* _Directions for this task_:
Your answer should hold only the line containing "(tantalum chromium aluminum" and each line that follows it in the listing, copied exactly.

___ Information shown

{"formula": "MoSi2-type Ti2Pd", "case": "Sb at the Pd position, 1 in every 9 substituted", "xc": "OFR2", "density of states within about 0.4 eV of the Fermi level [states/eV per atom]": 0.834}
{"formula": "Au(100) surface", "sg": "C2/m", "case": "8.9 Å slab", "xc": "HSE06", "remark": "doubtful: it includes the strain energy of another functional's geometry", "surface energy [J/m²]": 0.9, "measured": "Au (fcc, Fm-3m): mean surface energy = 1.4 J/m²"}
{"formula": "In3Ga5P2As6", "sg": "P1", "case": "neutral interstitial Cu, cell size N_atoms = 32", "xc": "r2SCAN", "largest shift of a host atom [Å]": 0.079}
{"formula": "BaPd2Al", "sg": "R-3m", "case": "neutral Ba vacancy, 52-atom cell, from the pure elements", "xc": "MS0", "remark": "doubtful: it includes the strain energy of another functional's geometry", "formation energy [eV]": 2.9}
{"formula": "intermetallic LaHfCo10", "sg": "Pmmm", "xc": "SOGGA", "density of states within about 0.4 eV of the Fermi level [states/eV per atom]": 1.409, "spin polarisation near the Fermi level [%]": -68.26, "largest spin moment on one atom [μB]": 1.489}
{"formula": "Sr4MgIn3", "sg": "R-3m", "xc": "vdW-DF-C09", "density of states within about 0.4 eV of the Fermi level [states/eV per atom]": 0.622}
{"formula": "intermetallic Ag3Al", "sg": "C2/c", "xc": "r2SCAN", "lattice constant a [Å]": 10.03, "lattice constant b [Å]": 5.656, "lattice constant c [Å]": 5.094}
{"formula": "SiGe3N4O2", "sg": "P1", "case": "neutral vacant O site (next to 2 Ge), cell size N_atoms = 30", "xc": "GW (G0W0 from r²SCAN)", "computed widest gap near the Fermi level [eV]": 5.042, "computed gap between filled and empty levels [eV]": 5.042}
{"formula": "intermetallic Ir2CuZn5", "sg": "I4/mmm", "case": "neutral vacant Zn site (next to 4 Ir and 8 Zn), 32-atom supercell, elemental reference states", "xc": "MACE-MPA-0 (machine-learned potential)", "formation energy [eV]": 0.7}
{"formula": "La2CuZnSi2 (lanthanum copper zinc silicide)", "sg": "P-6m2", "case": "neutral antisite Si on the Cu sublattice, cell size N_atoms = 24", "xc": "TM", "density of states within about 0.4 eV of the Fermi level [states/eV per atom]": 0.567}
{"formula": "intermetallic LaHf2Pd9", "sg": "P4/mmm", "case": "neutral vacant Pd site (site 3 of 4), 24-atom supercell, elemental reference states", "xc": "r2SCAN", "formation energy [eV]": 2.4}
{"formula": "zinc-blende HgSe", "sg": "F-43m", "case": "Tl substituting for Hg, 1 in 16", "xc": "PBEsol", "computed gap between filled and empty levels [eV]": 0.000}
{"formula": "Sr2Ir2GaSi", "sg": "P4mm", "xc": "vdW-DF-cx", "volume [Å³ per atom]": 22}
{"formula": "intermetallic NbNi2Al", "sg": "P4/mmm", "case": "Au at the Ni position, dopant: Au, 5%", "xc": "PBEsol", "density of states within about 0.4 eV of the Fermi level [states/eV per atom]": 0.694}
{"formula": "Y3Sc4N7 (yttrium scandium nitride)", "sg": "R-3m", "case": "neutral Y self-interstitial, 42-atom supercell, elemental reference states", "xc": "PBEsol", "remark": "doubtful: it relaxed to a cell whose proportions differ from the given one's by over 8%", "formation energy [eV]": 5.5}
{"formula": "CuTi2O5 (copper titanium oxide)", "sg": "C2/c", "case": "neutral vacant O site (2-fold site), cell size N_atoms = 32", "xc": "HISS", "computed widest gap near the Fermi level [eV]": 1.751, "computed gap between filled and empty levels [eV]": 1.751, "net spin moment of the cell [μB]": 0.000, "largest spin moment on one atom [μB]": 0.801}
{"formula": "Ba3SiO5", "sg": "P-43m", "case": "neutral vacant O site (10-fold site), cell size N_atoms = 36", "xc": "r2SCAN", "mean outward shift of the defect site's first shell of neighbours [Å]": 0.025, "largest shift of a host atom [Å]": 0.062}
{"formula": "MoVS3Se", "sg": "Pmm2", "case": "Bi at the S position (site 2 of 3), 1 in every 12 substituted", "xc": "optB86b-vdW", "remark": "doubtful: it includes the strain energy of another functional's geometry", "substitution energy [eV]": 2.0}
{"formula": "intermetallic Mg5Ni", "sg": "P-62m", "case": "Sn at the Mg position (next to 10 Mg and 2 Ni), 1 in every 30 substituted", "xc": "PBEsol", "density of states within about 0.4 eV of the Fermi level [states/eV per atom]": 0.405}
{"formula": "IrPtPd2Ge4", "sg": "Pm", "xc": "LDA", "remark": "doubtful: it includes the strain energy of another functional's geometry", "formation energy [eV per atom]": -0.5}
{"formula": "Be2ZnCdSTe3", "sg": "C2", "xc": "MACE-MPA-0 (machine-learned potential)", "formation energy [eV per atom]": -0.5}
{"formula": "intermetallic Nb3Mn2Co7", "sg": "C2/m", "case": "Pt at the Co position (6-fold site), 1 in every 21 substituted", "xc": "r2SCAN", "density of states within about 0.4 eV of the Fermi level [states/eV per atom]": 0.997, "spin polarisation near the Fermi level [%]": -19.21, "net spin moment of the cell [μB]": 43.98, "largest spin moment on one atom [μB]": 3.128}
{"formula": "PbFCl-type BaFI", "case": "O at the F position, 1 in every 8 substituted", "xc": "r2SCAN", "lattice constant a [Å]": 4.705, "lattice constant c [Å]": 7.940, "mean distance from the doped site to its 4 nearest neighbours [Å]": 2.707, "change in volume per atom [%]": 0.224}
{"formula": "LiLaAg2P2 (lithium lanthanum silver phosphide)", "case": "film with its surfaces parallel to the (10-10) planes, slab thickness of about 15 Å, surface indexed in the ordered cell", "xc": "AM05", "ionization energy [eV]": 4.4}
{"formula": "Ti2GaN", "sg": "P63/mmc", "case": "Ag substituting for Ti, 1 in 16", "xc": "BEEF-vdW", "remark": "doubtful: it includes the strain energy of another functional's geometry", "substitution energy [eV]": 3.4}
{"formula": "MgV2O4 (magnesium vanadium oxide)", "sg": "R3m", "case": "neutral vacant Mg site (6-fold site), 28-atom supercell, elemental reference states", "xc": "r2SCAN", "remark": "doubtful: it includes the strain energy of another functional's geometry", "formation energy [eV]": 3.7}
{"formula": "Zn2HfO4 (zinc hafnium oxide)", "sg": "C2/m", "case": "Ga at the Zn position, 1 in every 10 substituted", "xc": "HSE06", "remark": "doubtful: it includes the strain energy of another functional's geometry", "substitution energy [eV]": 1.4}
{"formula": "Sc3InAl4N8", "sg": "Pm", "xc": "LDA", "remark": "doubtful: it includes the strain energy of another functional's geometry", "formation energy [eV per atom]": -1.6}
{"formula": "Zr3TiS8", "sg": "R-3m", "case": "sheet, 2 layers", "xc": "r²SCAN+D3(BJ)", "electron affinity [eV]": 5.7}
{"formula": "TaCrAlC (tantalum chromium aluminum carbide)", "sg": "P-6m2", "case": "(11-20)-oriented surface, 6.0 Å slab", "xc": "r2SCAN", "mean distance to the nearest neighbour [Å]": 2.187, "distance between the film's outermost nuclei [Å]": 4.530, "shortest distance between two atoms [Å]": 1.953}
{"formula": "Mg2CdZnSe4 (magnesium cadmium zinc selenide)", "sg": "I-42m", "case": "(100)-oriented surface, 14.8 Å slab", "xc": "HSE06", "mean distance to the nearest neighbour [Å]": 2.462, "distance between the film's outermost nuclei [Å]": 15.47, "shortest distance between two atoms [Å]": 2.296}
{"formula": "Heusler Co2MnGa", "sg": "Fm-3m", "case": "neutral vacant Co site, cell size N_atoms = 32", "xc": "PBEsol", "remark": "doubtful", "net spin moment of the cell [μB]": 30.71}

______

* _Task answer_:
{"formula": "TaCrAlC (tantalum chromium aluminum carbide)", "sg": "P-6m2", "case": "(11-20)-oriented surface, 6.0 Å slab", "xc": "r2SCAN", "mean distance to the nearest neighbour [Å]": 2.187, "distance between the film's outermost nuclei [Å]": 4.530, "shortest distance between two atoms [Å]": 1.953}
{"formula": "Mg2CdZnSe4 (magnesium cadmium zinc selenide)", "sg": "I-42m", "case": "(100)-oriented surface, 14.8 Å slab", "xc": "HSE06", "mean distance to the nearest neighbour [Å]": 2.462, "distance between the film's outermost nuclei [Å]": 15.47, "shortest distance between two atoms [Å]": 2.296}
{"formula": "Heusler Co2MnGa", "sg": "Fm-3m", "case": "neutral vacant Co site, cell size N_atoms = 32", "xc": "PBEsol", "remark": "doubtful", "net spin moment of the cell [μB]": 30.71}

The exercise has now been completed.